ACTIVITY:
From the entries provided below, copy each line that contains the word "rounded".

RECORDS PROVIDED:

* * * * * * *

DAV:  15    -0.344265539504E+03   -0.65407E-06   -0.13520E-05 14416   0.332E-02
   1 F= -.34426554E+03 E0= -.34426554E+03  d E =-.393143E-26  mag=     0.0000
  in kB      -4.55132   -13.56807   -74.86630    -3.47583    -2.27291    -2.03749
  largest force 730.1 meV/Å
point 18
DAV:  15    -0.344315759995E+03   -0.23265E-06   -0.24299E-06  9128   0.269E-02
   1 F= -.34431576E+03 E0= -.34431576E+03  d E =-.240385E-18  mag=    -0.0000
  in kB      -5.44273    -7.28538   -72.26180    -1.32624     0.16260    -1.71557
  largest force 342.2 meV/Å
```

The last point's cell, positions and forces are:

```
  volume of cell :      358.95
      direct lattice vectors                 reciprocal lattice vectors
     3.579932253 -0.013062708  0.152399675     0.279344734 -0.073772917 -0.006554454
     1.700326055  6.442790098 -0.049781242     0.001748595  0.154535755 -0.027829439
     1.100537502  2.786397424 15.541902626    -0.002733578  0.001218380  0.064317319

 POSITION                                       TOTAL-FORCE (eV/Angst)
 -----------------------------------------------------------------------------------
      2.72361      3.31853     11.32759        -0.006734      0.021199      0.091486
      5.15577      6.65984     12.01911        -0.009584      0.009875     -0.015018
      3.53107      1.31590      3.74979         0.012587     -0.020307      0.192238
      2.99916      4.87401      3.88937         0.017725      0.022398     -0.238186
      2.70425      2.86869     10.19318        -0.025674      0.044262      0.016296
      2.73842      3.71724     12.49425        -0.020321     -0.054027     -0.193436
      3.51101      1.31796      2.52829         0.020140     -0.031556     -0.019130
      3.54232      1.38704      4.98753        -0.015962     -0.023393     -0.153536
      4.77050      6.27124     10.86792         0.068826      0.015544      0.172652
      4.64213      6.18515     13.15024         0.003234      0.037027     -0.096915
      2.50646      7.53382     11.99853        -0.064440     -0.055727     -0.026787
      4.65692      2.93499     15.23506        -0.014921      0.018545     -0.003348
      3.14405      5.59817      8.02120        -0.009620      0.012237     -0.011150
      1.71409      2.52532      0.24203        -0.016606      0.088250      0.032623
      3.48800      5.55711      2.94776        -0.084281     -0.178818      0.000440
      2.31522      3.79378      3.62569         0.042534      0.067069     -0.092529
      3.18312      5.19319      5.13514         0.037112      0.110378      0.321771

The strain's forces shift the atoms by the inverse of the force constants times those forces, and the Raman tensors turn the shifts into a further change of ε∞, 4π/V times their product. That adds:

```
 0.006   0.005   0.024   0.006   0.000   0.003
-0.061   0.061   0.033  -0.005   0.000   0.011
 0.023   0.037  -0.002   0.006   0.000   0.001
 0.014   0.005  -0.002   0.005  -0.002   0.000
 0.009   0.007   0.010  -0.005   0.009  -0.001
 0.009   0.004   0.001  -0.007   0.003  -0.007
```

So the whole tensor is:

```
 0.077   0.156   0.086   0.002  -0.004  -0.007
 0.114   0.112   0.085   0.027  -0.013  -0.003
 0.082   0.085   0.182   0.011   0.004  -0.001
 0.013   0.003   0.013  -0.044   0.001   0.002
 0.009   0.010   0.013  -0.003  -0.034   0.001
 0.007  -0.008   0.000  -0.010   0.007   0.034
```

The strain xx was repeated from a mesh of 3×3×2, which returned these values of ε∞ for its two senses:

```
5.072238 5.303228 4.912235 -0.052262 -0.046602 0.011748
5.116703 5.405828 4.944440 -0.053907 -0.047932 0.011023
```

Its largest entry is p₃₃ = 0.182. The tests of the frequencies move the ions' part by up to 0.0001, and an error of 3% in every Raman tensor, half of the largest change that the finer mesh made in a tensor's square, by up to 0.0018. That repeat moves its column by up to 0.0147. In quadrature, and rounded up, that is ±0.015. The cutoff and the size of the strains weren't tested.

The photoelastic constants of polymorph S8 of Ba5VSe4N2, with the atoms free: the change of each entry of the inverse of ε∞ for each strain.

The same stresses and forces give the elastic constants in GPa, with the atoms free:

```
77.4  36.4  20.4  -0.6  -2.7   1.0
36.4  79.3  23.3  -1.7  -1.1   1.9
20.4  23.3  77.6   1.7  -1.2   1.5
-0.6  -1.7   1.7  14.6   0.8  -1.5
-2.7  -1.1  -1.2   0.8  14.8   0.5
 1.0   1.9   1.5  -1.5   0.5  39.7
```

Their inverse gives the strains for a pressure of 1 GPa as -0.7565, -0.6551, -0.8995, 0.0234, -0.2615, 0.0881%. Through p, ε∞ then changes by 0.06167, 0.06673 and 0.06843 along x, y and z, and over 2n that is 0.01366, 0.01441 and 0.01541 in the index for each GPa.

Sound bends light in proportion to n⁶p²/ρv³. The density ρ is 4977 kg/m³, and the speed v of a compression along each axis, taken as √(C/ρ) with that axis's own constant, is 3944, 3991 and 3949 m/s. With the light's polarisation as rows and the sound's direction as columns, the figures in 10⁻¹⁵ s³/kg are:

```
 2.57  10.21   3.22
 6.60   6.14   3.63
 2.65   2.75  12.91
```

That leaves out the coupling to shear waves along an axis of low symmetry.

The error bars are numerical, and rounded up. They leave out the functional's own error, which is usually the larger, and all effects of temperature.

These are this log's own runs. The modes and the unstrained crystal's tensors are from those of the earlier logs, whose wall times name their builds.

```
Our DFT code, r²SCAN+rVV10+U with spin, the stress and forces of a strained cell: 48 atoms (P1 at rest), 4×4×2 k-points, 500 eV, 116 s (median of 12 runs) on one NVIDIA H100 GPU
Our DFT code, HSE06 with spin, ε∞ of a strained cell: 48 atoms (P1 at rest), 2×2×1 k-points, 528 eV, 24 s (median of 12 runs) on one NVIDIA H100 GPU
Our DFT code, HSE06 with spin, ε∞ of a strained cell, from a finer mesh: 48 atoms (P1 at rest), 3×3×2 k-points, 528 eV, 78 s (median of 2 runs) on one NVIDIA H100 GPU
```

* * * * * * *

EXPECTED ANSWER:
Its largest entry is p₃₃ = 0.182. The tests of the frequencies move the ions' part by up to 0.0001, and an error of 3% in every Raman tensor, half of the largest change that the finer mesh made in a tensor's square, by up to 0.0018. That repeat moves its column by up to 0.0147. In quadrature, and rounded up, that is ±0.015. The cutoff and the size of the strains weren't tested.
The error bars are numerical, and rounded up. They leave out the functional's own error, which is usually the larger, and all effects of temperature.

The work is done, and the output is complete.